◆ What to work on
Print the data that follows without changing a single word.

◆ Data below
Computed values

Ba<sub>5</sub>Al<sub>5</sub>Pb intermetallic (P-6m2) by r2SCAN meta-GGA => calculated band gap 0.00 eV
FrRbO2 (C2/c) by HSE06 hybrid DFT => calculated band gap 3.02 eV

◆ Task result
Computed values

Ba<sub>5</sub>Al<sub>5</sub>Pb intermetallic (P-6m2) by r2SCAN meta-GGA => calculated band gap 0.00 eV
FrRbO2 (C2/c) by HSE06 hybrid DFT => calculated band gap 3.02 eV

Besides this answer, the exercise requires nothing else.